■ WORK REQUIRED ■
Among the entries below, find the lines with the word "Immm" and copy them.

──────── EXERCISE DATA

DFT results

Within PBEsol, CrAu2Ni (#119) is found to have a mean density of states in a window of roughly ±0.4 eV centred on EF of 0.896 states/eV per atom and a largest on-site spin moment of 3.145 μB.

BaSrPd2Rh4In8 (#10) was studied in vdW-DF, where its mean density of states in a window of roughly ±0.4 eV centred on EF equals 0.514 states/eV per atom.

Within r2SCAN, palladium chloride (#205) is found to have a mean density of states in a window of roughly ±0.4 eV centred on EF of 0.662 states/eV per atom.

Within BEEF-vdW, Mg2FeTaN4 (#10) (remark: not the ground state) is found to have a mean density of states in a window of roughly ±0.4 eV centred on EF of 0.414 states/eV per atom and a largest on-site spin moment of 0.941 μB.

Within PBEsol, Sb5GaP5As (#25) is found to have a mean density of states in a window of roughly ±0.4 eV centred on EF of 0.384 states/eV per atom.

Within BEEF-vdW, Mn3Co4Ge (#65) is found to have a mean density of states in a window of roughly ±0.4 eV centred on EF of 0.636 states/eV per atom, a spin polarisation in the vicinity of the Fermi level of 68.90 % and a largest on-site spin moment of 3.032 μB.

NiGe4 (#152) (+1% biaxial strain in the (0001) plane) was studied in WC, where its mean density of states in a window of roughly ±0.4 eV centred on EF equals 0.381 states/eV per atom.

PtFe15 (#221) (+1% uniaxial strain along [001], other dimensions held) was studied in r2SCAN, where its mean density of states in a window of roughly ±0.4 eV centred on EF equals 0.612 states/eV per atom, its spin polarisation in the vicinity of the Fermi level equals -46.47 % and its largest on-site spin moment equals 2.718 μB.

Ti4S6TeSe (#1) (on the lattice of Mo4S6TeSe) was studied in rev-vdW-DF2, where its mean density of states in a window of roughly ±0.4 eV centred on EF equals 0.569 states/eV per atom.

La3Pd4Cu4 (Immm) (+1% uniaxial strain along [100]) was studied in r2SCAN, where its mean density of states in a window of roughly ±0.4 eV centred on EF equals 0.425 states/eV per atom, its elastic strain energy equals 0.550 meV per atom and its tension-positive uniaxial stress equals 0.876 GPa.

Within LDA, CoNiCl6 (#162) (remark: doubtful: the average over energy may be far from the value at the Fermi level itself, and can even change the other way) is found to have a mean density of states in a window of roughly ±0.4 eV centred on EF of 0.654 states/eV per atom.

CoPt4Ge3 (#139) was studied in SOGGA, where its mean density of states in a window of roughly ±0.4 eV centred on EF equals 0.665 states/eV per atom and its largest on-site spin moment equals 1.470 μB.

Within rev-vdW-DF2, Nb4VB6 (#65) is found to have a mean density of states in a window of roughly ±0.4 eV centred on EF of 0.344 states/eV per atom.

Within LDA, Pt4S3Se3Te2 (#8) (+5.4% shear strain between [100] and [010]) is found to have a mean density of states in a window of roughly ±0.4 eV centred on EF of 0.335 states/eV per atom.

Ti2P (#62) was studied in LDA, where its mean density of states in a window of roughly ±0.4 eV centred on EF equals 0.828 states/eV per atom.

Within LDA, platinum ditelluride (#62) is found to have a mean density of states in a window of roughly ±0.4 eV centred on EF of 0.411 states/eV per atom.

Within PBEsol, Ti2Co4CuNi (P4/mmm) (at 10 GPa) is found to have a mean density of states in a window of roughly ±0.4 eV centred on EF of 0.882 states/eV per atom, a spin polarisation in the vicinity of the Fermi level of -36.06 % and a largest on-site spin moment of 0.691 μB.

Within optB86b-vdW, NbV7B8 (C2) (+3% biaxial strain in the (001) plane) is found to have a mean density of states in a window of roughly ±0.4 eV centred on EF of 0.399 states/eV per atom.

LaEu2Al6Ge6 (#162) was studied in PBEsol, where its mean density of states in a window of roughly ±0.4 eV centred on EF equals 0.981 states/eV per atom, its spin polarisation in the vicinity of the Fermi level equals 78.99 % and its largest on-site spin moment equals 6.527 μB.

Within r2SCAN-L, Co5Al6 (Immm) (+1.6% uniaxial strain along [100]) is found to have a mean density of states in a window of roughly ±0.4 eV centred on EF of 0.437 states/eV per atom.

Fe14AlSn (#65) was studied in r2SCAN, where its mean density of states in a window of roughly ±0.4 eV centred on EF equals 0.640 states/eV per atom, its spin polarisation in the vicinity of the Fermi level equals -46.31 % and its largest on-site spin moment equals 2.908 μB.

LaRh2Si2 (I4/mmm) (on the lattice of URh2Si2) was studied in r2SCAN, where its mean density of states in a window of roughly ±0.4 eV centred on EF equals 0.482 states/eV per atom and its maximum zone-centre phonon frequency ω_max of the modelled cell equals 406.1 cm^-1.

In2SnGeGa2Se6 (#38) (+1.5% biaxial strain in the (001) plane) was studied in HSE12s, where its mean density of states in a window of roughly ±0.4 eV centred on EF equals 0.341 states/eV per atom.

Within PBEsol, Ta4CdC3 (#194) is found to have a mean density of states in a window of roughly ±0.4 eV centred on EF of 0.291 states/eV per atom.

Sn4SSe6Te (#156) (+4.5% uniaxial strain along [11-20], other dimensions held) was studied in r2SCAN+D3(BJ), where its mean density of states in a window of roughly ±0.4 eV centred on EF equals 0.125 states/eV per atom, its elastic strain energy equals 14.58 meV per atom and its tension-positive uniaxial stress equals 3.779 GPa.

Within BEEF-vdW, BaSrMg5Ag5 (Pmmm) is found to have a mean density of states in a window of roughly ±0.4 eV centred on EF of 0.518 states/eV per atom.

Ag2CuAu9 (#12) (+1.5% biaxial strain in the (100) plane) was studied in PBEsol, where its mean density of states in a window of roughly ±0.4 eV centred on EF equals 0.267 states/eV per atom, its elastic strain energy equals 4.398 meV per atom and its direction-averaged in-plane stress σip (positive for tension) equals 2.751 GPa.

Within vdW-DF-C09, Ti2TaNbCo4Al4 (#8) is found to have a mean density of states in a window of roughly ±0.4 eV centred on EF of 0.687 states/eV per atom.

Within r2SCAN, BaZn2 (#74) is found to have a mean density of states in a window of roughly ±0.4 eV centred on EF of 0.636 states/eV per atom, a G_VRH of 7.91 GPa, an E_VRH of 21.87 GPa, a Poisson's ratio (Hill) of 0.383, a longitudinal sound velocity vl (polycrystalline) of 2.690 km s⁻¹ and a vt (polycrystal) of 1.171 km s⁻¹.

Ba3ScMn2O9 (#164) was studied in PBEsol, where its mean density of states in a window of roughly ±0.4 eV centred on EF equals 0.524 states/eV per atom and its largest on-site spin moment equals 2.189 μB.

HfNb3Si2C6 (P3m1) (on the lattice of HfTi3Si2C6) was studied in PBEsol, where its mean density of states in a window of roughly ±0.4 eV centred on EF equals 0.378 states/eV per atom.

NbMoW2Ru4Co8 (#107) was studied in PBEsol, where its mean density of states in a window of roughly ±0.4 eV centred on EF equals 0.895 states/eV per atom.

────────────────

■ TASK ANSWER ■
La3Pd4Cu4 (Immm) (+1% uniaxial strain along [100]) was studied in r2SCAN, where its mean density of states in a window of roughly ±0.4 eV centred on EF equals 0.425 states/eV per atom, its elastic strain energy equals 0.550 meV per atom and its tension-positive uniaxial stress equals 0.876 GPa.
Within r2SCAN-L, Co5Al6 (Immm) (+1.6% uniaxial strain along [100]) is found to have a mean density of states in a window of roughly ±0.4 eV centred on EF of 0.437 states/eV per atom.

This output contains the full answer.